### Your goal:
Lines that include the string "carriers" are the ones to copy from the entries below.

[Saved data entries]
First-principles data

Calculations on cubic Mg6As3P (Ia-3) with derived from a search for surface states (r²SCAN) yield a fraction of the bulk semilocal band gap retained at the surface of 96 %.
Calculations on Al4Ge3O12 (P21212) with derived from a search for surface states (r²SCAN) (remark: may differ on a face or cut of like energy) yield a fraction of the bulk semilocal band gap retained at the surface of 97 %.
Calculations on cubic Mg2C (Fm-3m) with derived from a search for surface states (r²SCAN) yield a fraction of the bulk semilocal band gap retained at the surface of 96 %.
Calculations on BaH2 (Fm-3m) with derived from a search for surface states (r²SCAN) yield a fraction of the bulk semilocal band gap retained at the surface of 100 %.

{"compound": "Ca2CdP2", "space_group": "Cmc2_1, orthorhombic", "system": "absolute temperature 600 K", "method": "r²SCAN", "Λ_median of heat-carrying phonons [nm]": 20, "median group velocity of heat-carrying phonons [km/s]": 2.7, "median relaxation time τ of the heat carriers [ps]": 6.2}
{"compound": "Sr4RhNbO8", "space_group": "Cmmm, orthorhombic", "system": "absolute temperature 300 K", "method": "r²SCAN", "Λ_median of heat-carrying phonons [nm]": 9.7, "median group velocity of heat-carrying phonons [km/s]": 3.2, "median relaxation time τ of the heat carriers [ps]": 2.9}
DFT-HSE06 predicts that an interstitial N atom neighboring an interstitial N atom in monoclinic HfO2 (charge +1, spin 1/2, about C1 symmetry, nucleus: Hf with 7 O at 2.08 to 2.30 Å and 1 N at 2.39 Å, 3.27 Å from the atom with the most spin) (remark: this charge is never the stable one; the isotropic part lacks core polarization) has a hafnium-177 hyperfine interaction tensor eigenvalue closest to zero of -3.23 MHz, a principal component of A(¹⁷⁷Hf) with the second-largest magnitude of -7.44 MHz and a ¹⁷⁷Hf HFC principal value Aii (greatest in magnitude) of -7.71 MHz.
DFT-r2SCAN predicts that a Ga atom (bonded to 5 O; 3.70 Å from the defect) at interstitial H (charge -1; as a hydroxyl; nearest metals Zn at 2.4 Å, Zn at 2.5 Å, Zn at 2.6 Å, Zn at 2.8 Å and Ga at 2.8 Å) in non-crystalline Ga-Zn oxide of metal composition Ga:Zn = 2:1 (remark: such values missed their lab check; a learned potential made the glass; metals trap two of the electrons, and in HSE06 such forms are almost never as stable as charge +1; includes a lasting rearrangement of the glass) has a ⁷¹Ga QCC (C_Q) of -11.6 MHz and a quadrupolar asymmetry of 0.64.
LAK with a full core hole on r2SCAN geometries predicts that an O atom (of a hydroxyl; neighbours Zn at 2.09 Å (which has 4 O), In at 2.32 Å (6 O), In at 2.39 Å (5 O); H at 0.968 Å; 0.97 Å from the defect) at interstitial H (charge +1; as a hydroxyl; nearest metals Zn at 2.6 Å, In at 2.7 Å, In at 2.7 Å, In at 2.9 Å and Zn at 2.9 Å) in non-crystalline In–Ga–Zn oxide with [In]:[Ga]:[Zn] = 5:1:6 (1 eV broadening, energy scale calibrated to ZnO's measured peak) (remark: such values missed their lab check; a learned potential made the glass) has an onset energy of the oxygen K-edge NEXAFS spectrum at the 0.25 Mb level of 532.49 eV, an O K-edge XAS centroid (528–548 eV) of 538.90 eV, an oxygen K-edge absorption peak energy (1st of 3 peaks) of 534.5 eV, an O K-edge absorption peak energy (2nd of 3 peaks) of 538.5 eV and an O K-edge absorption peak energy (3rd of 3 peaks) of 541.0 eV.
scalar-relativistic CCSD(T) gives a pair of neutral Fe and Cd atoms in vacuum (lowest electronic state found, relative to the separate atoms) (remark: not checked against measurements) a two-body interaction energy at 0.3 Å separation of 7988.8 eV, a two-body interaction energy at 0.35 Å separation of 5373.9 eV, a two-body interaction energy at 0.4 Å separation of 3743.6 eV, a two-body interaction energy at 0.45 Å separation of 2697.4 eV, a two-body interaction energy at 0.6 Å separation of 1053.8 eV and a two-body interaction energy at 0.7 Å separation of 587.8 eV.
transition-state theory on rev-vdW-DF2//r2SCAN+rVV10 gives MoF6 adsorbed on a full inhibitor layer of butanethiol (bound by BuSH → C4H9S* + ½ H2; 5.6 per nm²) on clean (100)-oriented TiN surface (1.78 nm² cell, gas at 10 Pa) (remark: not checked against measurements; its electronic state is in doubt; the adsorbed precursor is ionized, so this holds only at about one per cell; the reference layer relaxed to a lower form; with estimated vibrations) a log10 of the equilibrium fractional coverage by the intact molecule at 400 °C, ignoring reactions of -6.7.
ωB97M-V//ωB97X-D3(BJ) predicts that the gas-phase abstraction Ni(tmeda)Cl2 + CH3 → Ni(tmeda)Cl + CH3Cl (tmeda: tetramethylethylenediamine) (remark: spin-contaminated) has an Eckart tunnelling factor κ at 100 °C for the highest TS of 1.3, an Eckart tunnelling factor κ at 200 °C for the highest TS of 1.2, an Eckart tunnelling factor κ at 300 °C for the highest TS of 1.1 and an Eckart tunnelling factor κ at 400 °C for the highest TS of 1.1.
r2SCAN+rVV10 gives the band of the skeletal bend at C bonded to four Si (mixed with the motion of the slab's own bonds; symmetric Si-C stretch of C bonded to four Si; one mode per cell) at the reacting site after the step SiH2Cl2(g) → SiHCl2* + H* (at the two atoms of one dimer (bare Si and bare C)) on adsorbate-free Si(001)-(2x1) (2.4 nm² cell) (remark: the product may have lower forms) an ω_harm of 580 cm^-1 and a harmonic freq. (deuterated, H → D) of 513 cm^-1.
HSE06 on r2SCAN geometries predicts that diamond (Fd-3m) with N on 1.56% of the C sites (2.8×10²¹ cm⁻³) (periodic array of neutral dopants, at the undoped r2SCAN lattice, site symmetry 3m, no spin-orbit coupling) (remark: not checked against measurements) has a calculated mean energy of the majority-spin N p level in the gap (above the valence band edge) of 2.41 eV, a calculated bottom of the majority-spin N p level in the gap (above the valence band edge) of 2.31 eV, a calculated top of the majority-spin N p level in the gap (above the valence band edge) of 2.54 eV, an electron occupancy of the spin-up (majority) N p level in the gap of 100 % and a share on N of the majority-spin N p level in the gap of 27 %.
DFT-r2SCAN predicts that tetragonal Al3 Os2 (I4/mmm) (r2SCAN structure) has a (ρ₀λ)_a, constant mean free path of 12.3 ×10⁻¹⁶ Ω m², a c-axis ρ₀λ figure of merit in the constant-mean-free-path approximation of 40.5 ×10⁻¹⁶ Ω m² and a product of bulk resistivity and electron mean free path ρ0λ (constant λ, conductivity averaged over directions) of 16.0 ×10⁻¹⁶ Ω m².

### Output of the task:
{"compound": "Ca2CdP2", "space_group": "Cmc2_1, orthorhombic", "system": "absolute temperature 600 K", "method": "r²SCAN", "Λ_median of heat-carrying phonons [nm]": 20, "median group velocity of heat-carrying phonons [km/s]": 2.7, "median relaxation time τ of the heat carriers [ps]": 6.2}
{"compound": "Sr4RhNbO8", "space_group": "Cmmm, orthorhombic", "system": "absolute temperature 300 K", "method": "r²SCAN", "Λ_median of heat-carrying phonons [nm]": 9.7, "median group velocity of heat-carrying phonons [km/s]": 3.2, "median relaxation time τ of the heat carriers [ps]": 2.9}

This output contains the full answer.